- **Task description**
Transcribe each entry so that it matches the original exactly.

- **Given data**
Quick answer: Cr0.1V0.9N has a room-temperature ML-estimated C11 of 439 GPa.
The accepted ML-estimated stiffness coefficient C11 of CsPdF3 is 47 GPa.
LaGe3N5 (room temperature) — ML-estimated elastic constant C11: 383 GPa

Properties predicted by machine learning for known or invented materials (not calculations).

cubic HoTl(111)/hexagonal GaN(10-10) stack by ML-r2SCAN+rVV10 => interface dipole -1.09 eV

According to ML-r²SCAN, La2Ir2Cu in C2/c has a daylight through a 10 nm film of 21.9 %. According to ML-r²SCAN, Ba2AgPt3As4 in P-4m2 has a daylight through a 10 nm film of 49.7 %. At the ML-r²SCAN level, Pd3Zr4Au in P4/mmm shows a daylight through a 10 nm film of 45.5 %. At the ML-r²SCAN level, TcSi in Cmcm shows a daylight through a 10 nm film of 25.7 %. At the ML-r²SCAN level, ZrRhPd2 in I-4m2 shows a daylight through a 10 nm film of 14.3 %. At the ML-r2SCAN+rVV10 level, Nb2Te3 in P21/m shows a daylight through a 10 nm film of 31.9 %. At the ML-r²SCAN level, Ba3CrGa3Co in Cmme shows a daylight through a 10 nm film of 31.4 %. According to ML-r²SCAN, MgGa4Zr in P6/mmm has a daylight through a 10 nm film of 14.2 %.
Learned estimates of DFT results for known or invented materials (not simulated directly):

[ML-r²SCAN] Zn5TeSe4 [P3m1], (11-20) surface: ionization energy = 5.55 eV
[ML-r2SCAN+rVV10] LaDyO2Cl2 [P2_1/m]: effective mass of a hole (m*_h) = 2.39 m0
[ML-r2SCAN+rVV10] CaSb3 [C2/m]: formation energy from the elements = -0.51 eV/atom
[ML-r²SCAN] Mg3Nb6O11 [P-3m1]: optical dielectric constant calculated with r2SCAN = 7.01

- **Answer for this exercise**
Quick answer: Cr0.1V0.9N has a room-temperature ML-estimated C11 of 439 GPa.
The accepted ML-estimated stiffness coefficient C11 of CsPdF3 is 47 GPa.
LaGe3N5 (room temperature) — ML-estimated elastic constant C11: 383 GPa

Properties predicted by machine learning for known or invented materials (not calculations).

cubic HoTl(111)/hexagonal GaN(10-10) stack by ML-r2SCAN+rVV10 => interface dipole -1.09 eV

According to ML-r²SCAN, La2Ir2Cu in C2/c has a daylight through a 10 nm film of 21.9 %. According to ML-r²SCAN, Ba2AgPt3As4 in P-4m2 has a daylight through a 10 nm film of 49.7 %. At the ML-r²SCAN level, Pd3Zr4Au in P4/mmm shows a daylight through a 10 nm film of 45.5 %. At the ML-r²SCAN level, TcSi in Cmcm shows a daylight through a 10 nm film of 25.7 %. At the ML-r²SCAN level, ZrRhPd2 in I-4m2 shows a daylight through a 10 nm film of 14.3 %. At the ML-r2SCAN+rVV10 level, Nb2Te3 in P21/m shows a daylight through a 10 nm film of 31.9 %. At the ML-r²SCAN level, Ba3CrGa3Co in Cmme shows a daylight through a 10 nm film of 31.4 %. According to ML-r²SCAN, MgGa4Zr in P6/mmm has a daylight through a 10 nm film of 14.2 %.
Learned estimates of DFT results for known or invented materials (not simulated directly):

[ML-r²SCAN] Zn5TeSe4 [P3m1], (11-20) surface: ionization energy = 5.55 eV
[ML-r2SCAN+rVV10] LaDyO2Cl2 [P2_1/m]: effective mass of a hole (m*_h) = 2.39 m0
[ML-r2SCAN+rVV10] CaSb3 [C2/m]: formation energy from the elements = -0.51 eV/atom
[ML-r²SCAN] Mg3Nb6O11 [P-3m1]: optical dielectric constant calculated with r2SCAN = 7.01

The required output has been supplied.